> _AIM OF THE EXERCISE_
Below are some records; print every one of them exactly.

### EXERCISE MATERIALS ###

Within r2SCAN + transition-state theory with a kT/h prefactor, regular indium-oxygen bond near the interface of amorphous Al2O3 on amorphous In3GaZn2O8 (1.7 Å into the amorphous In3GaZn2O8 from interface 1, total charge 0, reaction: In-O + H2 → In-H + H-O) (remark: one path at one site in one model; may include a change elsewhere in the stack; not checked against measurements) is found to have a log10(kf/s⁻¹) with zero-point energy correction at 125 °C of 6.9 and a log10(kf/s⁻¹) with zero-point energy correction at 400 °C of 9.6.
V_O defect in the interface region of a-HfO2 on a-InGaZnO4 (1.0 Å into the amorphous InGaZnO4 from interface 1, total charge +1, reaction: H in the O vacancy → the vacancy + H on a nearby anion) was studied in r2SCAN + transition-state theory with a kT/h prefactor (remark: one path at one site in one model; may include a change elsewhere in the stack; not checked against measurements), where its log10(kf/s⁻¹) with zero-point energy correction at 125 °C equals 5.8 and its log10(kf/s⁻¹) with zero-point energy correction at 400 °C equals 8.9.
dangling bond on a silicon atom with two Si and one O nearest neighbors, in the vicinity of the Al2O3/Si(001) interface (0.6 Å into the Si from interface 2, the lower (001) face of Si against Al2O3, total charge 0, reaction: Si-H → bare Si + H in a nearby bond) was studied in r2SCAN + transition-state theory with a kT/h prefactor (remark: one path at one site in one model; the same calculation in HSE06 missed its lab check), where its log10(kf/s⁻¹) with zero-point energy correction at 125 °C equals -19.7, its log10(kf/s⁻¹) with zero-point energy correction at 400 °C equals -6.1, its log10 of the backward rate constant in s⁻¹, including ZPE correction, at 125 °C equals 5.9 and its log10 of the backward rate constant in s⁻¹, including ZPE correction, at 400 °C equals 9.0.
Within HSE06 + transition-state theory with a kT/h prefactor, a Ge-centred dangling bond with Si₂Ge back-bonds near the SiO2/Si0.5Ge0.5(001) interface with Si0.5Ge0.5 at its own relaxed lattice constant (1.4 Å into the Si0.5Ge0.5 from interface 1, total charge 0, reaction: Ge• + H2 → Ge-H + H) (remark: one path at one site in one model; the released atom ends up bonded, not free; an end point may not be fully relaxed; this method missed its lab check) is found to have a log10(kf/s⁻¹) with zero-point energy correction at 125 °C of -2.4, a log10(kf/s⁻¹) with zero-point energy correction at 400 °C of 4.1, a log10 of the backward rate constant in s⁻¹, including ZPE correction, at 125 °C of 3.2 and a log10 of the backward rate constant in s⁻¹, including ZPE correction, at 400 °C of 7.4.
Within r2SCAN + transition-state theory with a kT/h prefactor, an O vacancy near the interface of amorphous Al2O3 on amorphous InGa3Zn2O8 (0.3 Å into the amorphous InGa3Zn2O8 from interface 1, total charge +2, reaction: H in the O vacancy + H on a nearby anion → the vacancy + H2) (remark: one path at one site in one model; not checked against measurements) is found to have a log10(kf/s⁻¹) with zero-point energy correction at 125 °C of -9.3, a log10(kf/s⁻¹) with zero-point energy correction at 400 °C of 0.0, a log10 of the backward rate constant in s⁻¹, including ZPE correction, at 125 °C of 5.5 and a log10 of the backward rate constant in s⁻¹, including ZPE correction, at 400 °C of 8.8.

###

> _RESPONSE TO THIS EXERCISE_
Within r2SCAN + transition-state theory with a kT/h prefactor, regular indium-oxygen bond near the interface of amorphous Al2O3 on amorphous In3GaZn2O8 (1.7 Å into the amorphous In3GaZn2O8 from interface 1, total charge 0, reaction: In-O + H2 → In-H + H-O) (remark: one path at one site in one model; may include a change elsewhere in the stack; not checked against measurements) is found to have a log10(kf/s⁻¹) with zero-point energy correction at 125 °C of 6.9 and a log10(kf/s⁻¹) with zero-point energy correction at 400 °C of 9.6.
V_O defect in the interface region of a-HfO2 on a-InGaZnO4 (1.0 Å into the amorphous InGaZnO4 from interface 1, total charge +1, reaction: H in the O vacancy → the vacancy + H on a nearby anion) was studied in r2SCAN + transition-state theory with a kT/h prefactor (remark: one path at one site in one model; may include a change elsewhere in the stack; not checked against measurements), where its log10(kf/s⁻¹) with zero-point energy correction at 125 °C equals 5.8 and its log10(kf/s⁻¹) with zero-point energy correction at 400 °C equals 8.9.
dangling bond on a silicon atom with two Si and one O nearest neighbors, in the vicinity of the Al2O3/Si(001) interface (0.6 Å into the Si from interface 2, the lower (001) face of Si against Al2O3, total charge 0, reaction: Si-H → bare Si + H in a nearby bond) was studied in r2SCAN + transition-state theory with a kT/h prefactor (remark: one path at one site in one model; the same calculation in HSE06 missed its lab check), where its log10(kf/s⁻¹) with zero-point energy correction at 125 °C equals -19.7, its log10(kf/s⁻¹) with zero-point energy correction at 400 °C equals -6.1, its log10 of the backward rate constant in s⁻¹, including ZPE correction, at 125 °C equals 5.9 and its log10 of the backward rate constant in s⁻¹, including ZPE correction, at 400 °C equals 9.0.
Within HSE06 + transition-state theory with a kT/h prefactor, a Ge-centred dangling bond with Si₂Ge back-bonds near the SiO2/Si0.5Ge0.5(001) interface with Si0.5Ge0.5 at its own relaxed lattice constant (1.4 Å into the Si0.5Ge0.5 from interface 1, total charge 0, reaction: Ge• + H2 → Ge-H + H) (remark: one path at one site in one model; the released atom ends up bonded, not free; an end point may not be fully relaxed; this method missed its lab check) is found to have a log10(kf/s⁻¹) with zero-point energy correction at 125 °C of -2.4, a log10(kf/s⁻¹) with zero-point energy correction at 400 °C of 4.1, a log10 of the backward rate constant in s⁻¹, including ZPE correction, at 125 °C of 3.2 and a log10 of the backward rate constant in s⁻¹, including ZPE correction, at 400 °C of 7.4.
Within r2SCAN + transition-state theory with a kT/h prefactor, an O vacancy near the interface of amorphous Al2O3 on amorphous InGa3Zn2O8 (0.3 Å into the amorphous InGa3Zn2O8 from interface 1, total charge +2, reaction: H in the O vacancy + H on a nearby anion → the vacancy + H2) (remark: one path at one site in one model; not checked against measurements) is found to have a log10(kf/s⁻¹) with zero-point energy correction at 125 °C of -9.3, a log10(kf/s⁻¹) with zero-point energy correction at 400 °C of 0.0, a log10 of the backward rate constant in s⁻¹, including ZPE correction, at 125 °C of 5.5 and a log10 of the backward rate constant in s⁻¹, including ZPE correction, at 400 °C of 8.8.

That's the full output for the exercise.